Work required »
Lines in the entries below where the word "mercury" shows up should each be copied.

Material for the task »
# ML estimates for possibly hypothetical materials (not calculations)

In0.8125Al0.1875As0.125P0.875/AlSb heterojunction on a (001) InP substrate; ML-HSE06 + SOC (remark: this method failed a lab check); valence band step from the second layer to the first layer: -0.91 eV
InxGa1−xAs (x = 0.125)/GaAs1−xSbx (x = 0.8125) heterojunction on a (001) AlP substrate; ML-HSE06 + SOC (remark: this method failed a lab check); valence band step from the second layer to the first layer: -0.96 eV
AlAs1−xSbx (x = 0.125)/Al0.5Ga0.5As0.6875P0.3125 heterojunction on a (001) GaAs substrate; ML-HSE06 + SOC (remark: this method failed a lab check); valence band step from the second layer to the first layer: 0.11 eV
In0.4375Ga0.5625As0.1875P0.8125/AlSb heterojunction on a (001) InP substrate; ML-HSE06 + SOC (remark: this method failed a lab check); valence band step from the second layer to the first layer: -0.61 eV
InxGa1−xAs (x = 0.375)/HgxCd1−xSe (x = 0.5625) heterojunction on a (001) InP substrate; ML-HSE06 + SOC (remark: this method failed a lab check); valence band step from the second layer to the first layer: 0.28 eV
Ge/In0.5Al0.1875Ga0.3125P on InP(001); ML-HSE06 + SOC (remark: this method failed a lab check); valence band step from the second layer to the first layer: 1.00 eV
HgxZn1−xSe (x = 0.375)/MgSe heterojunction on a (001) ZnTe substrate; ML-HSE06 + SOC (remark: this method failed a lab check); valence band step from the second layer to the first layer: 1.09 eV
In0.125Ga0.875Sb/GaSb on InP(001); ML-HSE06 + SOC (remark: this method failed a lab check); valence band step from the second layer to the first layer: 0.06 eV
ZnxCd1−xSe (x = 0.625)/In0.0625Ga0.9375P0.6875Sb0.3125 heterojunction on a (001) AlSb substrate; ML-HSE06 + SOC (remark: this method failed a lab check); valence band step from the second layer to the first layer: -0.98 eV
In0.375Al0.1875Ga0.4375As/In0.4375Ga0.5625As0.8125Sb0.1875 heterojunction on a (001) InP substrate; ML-HSE06 + SOC (remark: this method failed a lab check); valence band step from the second layer to the first layer: -0.29 eV
InAs1−xPx (x = 0.0625)/MgS heterojunction on a (001) GaAs substrate; ML-HSE06 + SOC (remark: this method failed a lab check); valence band step from the second layer to the first layer: 2.54 eV
In0.75Ga0.25P/In0.75Ga0.25As on InP(001); ML-HSE06 + SOC (remark: this method failed a lab check); valence band step from the second layer to the first layer: -0.42 eV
Estimates from a network trained on simulations for real and hypothetical materials

Calculations on the (20-1) surface plane of MgMnO6Si2 (space group C2/c) (from the bulk band edges) with ML-hybrid DFT (HSE06) yield an IP of 6.42 eV.
Calculations on 91.3SiO2-8.7La2O3 glass (mol%) with ML-r2SCAN with HSE06's shift (remark: a learned potential made the glass; this method failed a lab check) yield an estimated optical gap E_opt from Tauc extrapolation of 6.60 eV.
Machine-learning estimates (not simulated directly)

| Formula | Space group | System | Theory | Remark | Result |
|---|---|---|---|---|---|
| C15H15FP2OS | #9 | - | ML-r2SCAN+rVV10 | - | formation energy -0.15 eV/atom |
| Cu3NbSe2S2 | #35 | missing S atom (v_S) | ML-hybrid DFT (HSE06) | further charges may be stable | transition level above valence band (0/-1) 2.19 eV |
| BiSnF7 | P21 | - | ML-DFT (r2SCAN) | - | electronic permittivity by r2SCAN 2.54 |
| In3AuN | #127 | (001) surface | ML-DFT (r2SCAN) | - | surface energy 0.64 J/m2 |
| Pb (111) in contact with Ta3N5 (011) | - | - | ML-r2SCAN+rVV10 with HSE06 band edges | - | electron barrier 0.00 eV |
| metallic rhodium | #194 | Sn in dilute solid solution | ML-DFT (r2SCAN) | - | heat of solution from its element -0.65 eV |
| NbIr (110) on TeO3 (12-32) | - | - | ML-r2SCAN+rVV10 with HSE06 band edges | this method failed a lab check | electron barrier -0.34 eV |
| elemental bismuth | #166 | Ir in dilute solid solution | ML-r2SCAN+rVV10 | - | heat of solution from its element 1.92 eV |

Estimates from a network trained on simulations for real and hypothetical materials (not first-principles results):

We ran ML-HSE06 on the (10-1) face of monoclinic Ba2Se4Si (space group P2_1/m) (from the bulk band edges) and found that its ionization potential (IP) is 4.7 eV.

We ran ML-r2SCAN on the (100) face of cubic ZnGa2O4 (zinc gallium oxide) (space group Fd-3m) (from the bulk band edges) and found that its ionization potential (IP) is 6.9 eV.

When the (111) face of cubic calcium yttrium oxide CaY2O4 (space group Fd-3m) (from the bulk band edges) is calculated with ML-r2SCAN, the ionization potential (IP) is 3.4 eV.

When the (001) surface of C16H8BrClF3NO (space group P-1) (from the bulk band edges) is calculated with ML-r²SCAN+rVV10, the ionization potential (IP) is 5.7 eV.

When the (110) face of monoclinic CuC4OVH7Cl (space group C2/m) (from the bulk band edges) is calculated with ML-HSE06, the ionization potential (IP) is 6.1 eV.

When the (001) face of orthorhombic calcium tantalum nitride Ca2TaN3 (space group Cmce) (from the bulk band edges) is calculated with ML-r2SCAN, the ionization potential (IP) is 4.8 eV.

When the (110) face of tetragonal Al2S2Te (space group I4_1md) (from the bulk band edges) is calculated with ML-HSE06, the ionization potential (IP) is 6.1 eV.

We ran ML-HSE06 on the (10-1) face of triclinic CeCl24Na3Sb2Sn6 (space group P1) (from the bulk band edges) and found that its ionization potential (IP) is 6.3 eV.

We ran ML-HSE06 on the (10-11) face of rhombohedral cesium zinc hydride CsZnH3 (space group R-3m) (from the bulk band edges) and found that its ionization potential (IP) is 4.8 eV.

We ran ML-r²SCAN+rVV10 on the (110) face of monoclinic cesium thallium chloride CsTlCl4 (space group C2/c) (from the bulk band edges) and found that its ionization potential (IP) is 7.2 eV.

When the (100) surface of CsZnF3 (space group Pm-3m) (from the bulk band edges) is calculated with ML-HSE06, the ionization potential (IP) is 7.4 eV.

When the (0001) face of trigonal Be2MgO21P6Sr3 (space group P3m1) (from the bulk band edges) is calculated with ML-r²SCAN+U, the ionization potential (IP) is 5.9 eV.

We ran ML-HSE06 on the (130) face of tetragonal lithium thorium fluoride LiThF5 (space group I4_1/a) (from the bulk band edges) and found that its ionization potential (IP) is 10.7 eV.

We ran ML-r²SCAN+rVV10 on the (02-21) surface of As2Se2S (space group R-3m) (from the bulk band edges) and found that its ionization potential (IP) is 5.2 eV.

We ran ML-r2SCAN on the (101) face of tetragonal SmSbO4 (samarium orthoantimonate) (space group I4_1/amd) (from the bulk band edges) (remark: 4f levels left out) and found that its ionization potential (IP) is 6.1 eV.

When the (110) face of triclinic calcium vanadium oxide CaVO3 (space group P-1) (from the bulk band edges) is calculated with ML-HSE06, the ionization potential (IP) is 5.1 eV.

| Formula | Space group | Method | Plasma frequency [eV] |
|---|---|---|---|
| Al2MgNi2 | No. 127 | ML-r2SCAN meta-GGA | 4.88 |
| AlAuLu | No. 189 | ML-r2SCAN meta-GGA | 4.06 |
| K3PaPu2S6 | C2/m | ML-r2SCAN+rVV10 | 0.48 |
| YFeCoPd3 | Fmm2 | ML-r2SCAN meta-GGA | 3.44 |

Estimates from a network trained on simulations for known or invented materials

ML-r²SCAN run on sodium triniobate [P21/c], (1 0 0) facet finished: ionization energy = 7.0 eV
ML-r2SCAN+rVV10 run on KIn3O5 [Cmcm], (1 3 0) facet finished: ionization energy = 5.0 eV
Neural-network predictions for known or invented materials.

Task: estimate the ML-DFT (r2SCAN) result for Sc2CoPdAl4 (Amm2).
Answer: elastic constant C11 166 GPa

Q: What does ML-DFT (r2SCAN) give for Sr₂RhZn₂ (Immm)?
A: The elastic constant C11 is 81 GPa.

Task: estimate the ML-DFT (r2SCAN) result for Sr₆Mg₁₆As₃Pt₈ (Amm2).
Answer: elastic constant C11 95 GPa

Q: What does ML-DFT (r2SCAN) give for Ra₂Ni₂Cu (Cmcm)?
A: The elastic constant C11 is 57 GPa.

Task: estimate the ML-r²SCAN+U result for Co₃TiY₂(PO₄)₆ (P1).
Answer: elastic constant C11 163 GPa

Q: What does ML-DFT (r2SCAN) give for Sc₄CN (C2/m)?
A: The elastic constant C11 is 198 GPa.

Task: estimate the ML-r²SCAN+rVV10 result for Ba₂InBi₃S₈ (C2/m).
Answer: elastic constant C11 78 GPa

Task: estimate the ML-DFT (r2SCAN) result for LaZrIn₂ (P4/mmm).
Answer: elastic constant C11 89 GPa

Task: estimate the ML-DFT (r2SCAN) result for RhCdBi (I4/mmm).
Answer: elastic constant C11 135 GPa

Q: What does ML-r²SCAN+rVV10 give for TiOS (P2₁/m)?
A: The elastic constant C11 is 152 GPa.

Q: What does ML-DFT (r2SCAN) give for YNiCuIn (R3m)?
A: The elastic constant C11 is 155 GPa.

Task: estimate the ML-DFT (r2SCAN) result for BaSr₃As₅P₁₂Pt₁₅ (P3̄1m).
Answer: elastic constant C11 199 GPa

Task: estimate the ML-DFT (r2SCAN) result for Al₃Zr₄ (I4/mmm).
Answer: elastic constant C11 179 GPa

Task: estimate the ML-DFT (r2SCAN) result for Ag2BeSnS4 (I-42m).
Answer: elastic constant C11 88 GPa

Q: What does ML-r²SCAN+rVV10 give for Zn₃TeSe₂ (R3̄)?
A: The elastic constant C11 is 95 GPa.

Q: What does ML-DFT (r2SCAN) give for DyMg₂Hf (P4mm)?
A: The elastic constant C11 is 110 GPa.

tetragonal Y₂CrRh₄P₃ [No. 115] / ML-r²SCAN / RMS Fermi velocity 2.1 ×10⁵ m/s
orthorhombic La₂Fe₂SiC [No. 71] / ML-r²SCAN / RMS Fermi velocity 2.0 ×10⁵ m/s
OsAs2(010) [Pnnm]/tungsten diselenide (0001) [P63/mmc] junction / ML-r2SCAN+rVV10 with HSE06 band edges / valence band step from the substrate to the film -0.55 eV
La2MnNi9 in P4/mmm / ML-r2SCAN / compression modulus 128 GPa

A fitted model's guesses for materials that may not exist (not calculations).

* BiSbO3 [P21/c]: ML-r²SCAN static ε_r 19.9
* FeSbO4 [I41md]: ML-r2SCAN+U, with HSE06's ε∞ static ε_r 15.0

Learned estimates of DFT results for materials that may not exist (not first-principles results)

ML-r2SCAN run on Ru [#194], isolated Mn impurity finished: enthalpy of solution from the pure element = 0.14 eV
ML-r2SCAN run on Ir [#225], isolated V impurity finished: enthalpy of solution from the pure element = -2.01 eV
ML-r2SCAN run on Mo, isolated Ga impurity finished: enthalpy of solution from the pure element = -0.22 eV
ML-r2SCAN run on Al, isolated Mn impurity finished: enthalpy of solution from the pure element = -0.61 eV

Estimates, from a fitted model

For each compound: ML-estimated band gap energy [electronvolts]; ML-estimated Young's modulus [GPa]; ML-estimated bulk modulus [gigapascals]
SrSb<sub>4</sub>Ag<sub>2</sub>Ge<sub>7</sub>O<sub>22</sub> 3.4 76 61
tetragonal zinc manganese gallium sulfide (Zn<sub>0.1</sub>Mn<sub>0.9</sub>Ga<sub>2</sub>S<sub>4</sub>) (I-4, #82) 3.5 64 51
Ni(InO<sub>2</sub>)<sub>2</sub> 2.6 159 178
manganese europium sulfide (Mn<sub>6</sub>EuS<sub>8</sub>) 1.2 75 61
KO<sub>12</sub>Ta<sub>3</sub>Ti<sub>2</sub> 3.4 161 116
rubidium magnesium arsenide (RbMgAs) 1.2 42.9 28.1
AgBi<sub>0.9</sub>Sb<sub>0.1</sub>Br<sub>4</sub> 2.4 18.1 18.6
GaAs<sub>4</sub>P<sub>3</sub> 1.1 73 43.8
Cs<sub>2</sub>Gd<sub>2</sub>Sb<sub>2</sub>S<sub>9</sub> 2.2 34.1 24.6
OsAsS<sub>0.94</sub>O<sub>0.06</sub> 1.3 282 174
calcium strontium titanium fluoride (Ca<sub>0.6</sub>Sr<sub>0.4</sub>TiF<sub>6</sub>) 5.7 64 39.8
cubic cadmium mercury selenide (Cd<sub>0.84</sub>Hg<sub>0.16</sub>Se) (F-43m, #216) 1.1 43.3 52
mercury magnesium selenide (Hg<sub>0.93</sub>Mg<sub>0.07</sub>Se) 0.58 37.6 53
MgZn<sub>2</sub>Ge<sub>2</sub>O<sub>7</sub> 4.9 95 112
Ca<sub>3.2</sub>Sr<sub>0.8</sub>MnZrO<sub>8</sub> 2.5 207 141
Sr2Bi0.92Sb0.08 0.18 48.2 32.1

A fitted model's guesses (not first-principles results).

With an ML model of a dielectric-dependent hybrid+SOC, we obtain for the junction between Sr0.5Pb0.5Hf0.5Ti0.5O3 and KNb0.25Ta0.75O3 grown on CaTiO3(001) (remark: this method failed a lab check) a band offset VBM(first layer) − VBM(second layer) of 1.4 eV. Calculations on amorphous SiO2/HfO2 with a mixed-oxide dipole layer (75% Eu, 25% Nb) with ML-r2SCAN meta-GGA (remark: a learned potential made the glass; this method failed a lab check; the HfO2 is largely crystalline) yield a shift in threshold voltage of -0.31 V.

Approximate values from a learned model for possibly hypothetical materials.

Calculations on Fe3Mg4Te8Zn [#144] with ML-GW (G0W0 from r²SCAN) yield a predicted band gap of 1.53 eV.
Within ML-r²SCAN+rVV10, the monolayer α-In$_2$Se$_3$ (octahedral In down)/Co(10-10) interface is found to have an unrelaxed work of separation W$_{sep}$ of 3.11 J/m2. the monolayer InSe/Ni(100) interface was studied in ML-r²SCAN+rVV10, where its unrelaxed work of separation W$_{sep}$ equals 1.88 J/m2. Within ML-r²SCAN+rVV10, monolayer HfS2 on Ti2CCl2 is found to have an unrelaxed work of separation W$_{sep}$ of 0.24 J/m2. the monolayer PbI$_2$/Sn(101) interface was studied in ML-r²SCAN+rVV10, where its unrelaxed work of separation W$_{sep}$ equals 0.22 J/m2.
Machine-learning estimates for materials that may not exist:

Within ML-r2SCAN meta-GGA, Cu2Ni4IrPt2 (P1) is found to have a formation energy of -0.02 eV per atom.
Predictions of a model fitted to DFT for materials that may not exist:

ML-r²SCAN+rVV10 run on amorphous Bi2O3-WO3-Al2O3-Nb2O5 (molar ratio 38.2:37.4:14.6:9.8) (remark: a learned potential made the glass) finished: Young's modulus = 50.6 GPa
ML-r²SCAN+rVV10 run on amorphous C68N16Si16 (ρ = 3.055 g/cm³) (remark: a learned potential made the glass) finished: Young's modulus = 411 GPa
ML-r2SCAN run on Fe48Co41B11 glass (remark: a learned potential made the glass; the modulus is about 15% above a fully relaxed glass's) finished: Young's modulus = 162 GPa
ML-r²SCAN+rVV10 run on amorphous Hf73Mo27 oxide (remark: a learned potential made the glass) finished: Young's modulus = 111 GPa
ML-r2SCAN run on Fe77Cr15B8 glass (remark: a learned potential made the glass; the modulus is about 15% above a fully relaxed glass's) finished: Young's modulus = 143 GPa
ML-r²SCAN+rVV10 run on amorphous H36Si35Mo19O10 (ρ = 2.040 g/cm³) (remark: a learned potential made the glass) finished: Young's modulus = 81 GPa
ML-r²SCAN+rVV10 run on amorphous Se88P8Te4 (remark: a learned potential made the glass) finished: Young's modulus = 12.5 GPa
ML-r²SCAN+rVV10 run on amorphous In2O3-ZnO-Bi2O3 (molar ratio 50:36.1:13.9) (remark: a learned potential made the glass) finished: Young's modulus = 87 GPa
## Rh–6H-SiC (000-1) interface
ML-r²SCAN with HSE06 band edges results
remark: this method failed a lab check
electron barrier: 1.06 eV

## Mg3GeS4 (Pmm2, No. 25)
ML-hybrid DFT (HSE06) results
electronic permittivity: 6.10

## C10H8N4O3S (P21, No. 4)
ML-r²SCAN+rVV10 results
energy of formation: -0.09 eV/atom

## Hf4Ta2Mo4Sn3 (Pmmm)
ML-DFT (r2SCAN) results
bulk modulus: 166 GPa

## amorphous B-Al-P-O (cation ratio B:Al:P = 78:12:10)
ML-r²SCAN with HSE06's shift results
remark: a learned potential made the glass; this method failed a lab check
predicted Tauc gap: 7.72 eV

## monolayer WSSe (S side down) on Sn(101)
ML-r²SCAN+rVV10 results
unrelaxed work of separation: 0.36 J/m²

## Mg2RuSi2 (C2/m), (101) surface
ML-r²SCAN+rVV10 results
work function: 3.91 eV

## LaRu2 on AlGaN2(0001)
ML-r²SCAN with HSE06 band edges results
remark: this method failed a lab check
electron barrier: 0.77 eV

## orthorhombic SrCaSi (100) covered by cubic ThN (100)
ML-r²SCAN+rVV10 with HSE06 band edges results
remark: this method failed a lab check
electron barrier: 0.09 eV

## SiRb15Se16S8 (P21/m, No. 11)
ML-r²SCAN+rVV10 results
bulk modulus: 16.3 GPa

## K5Rb5Cd5I8Cl12 (C2)
ML-DFT (r2SCAN) results
bulk modulus: 11.6 GPa

## Mo3P–ZnO (0001) interface
ML-r²SCAN with HSE06 band edges results
remark: this method failed a lab check
electron barrier: -0.31 eV

## Na2ZnIn2S5 (C2, No. 5), (20-1) surface
ML-DFT (r2SCAN) results
surface energy: 0.46 J/m2

## OYZn (P63/mmc, No. 194)
ML-DFT (r2SCAN) results
bulk modulus: 98 GPa

## Hg2TeO3 (Pma2, No. 28), (110) surface
ML-DFT (r2SCAN) results
surface energy: 0.23 J/m2

## amorphous (Ta0.66P0.34)2O5
ML-r²SCAN with HSE06's shift results
remark: a learned potential made the glass; this method failed a lab check
predicted Tauc gap: 4.74 eV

Response »
cubic cadmium mercury selenide (Cd<sub>0.84</sub>Hg<sub>0.16</sub>Se) (F-43m, #216) 1.1 43.3 52
mercury magnesium selenide (Hg<sub>0.93</sub>Mg<sub>0.07</sub>Se) 0.58 37.6 53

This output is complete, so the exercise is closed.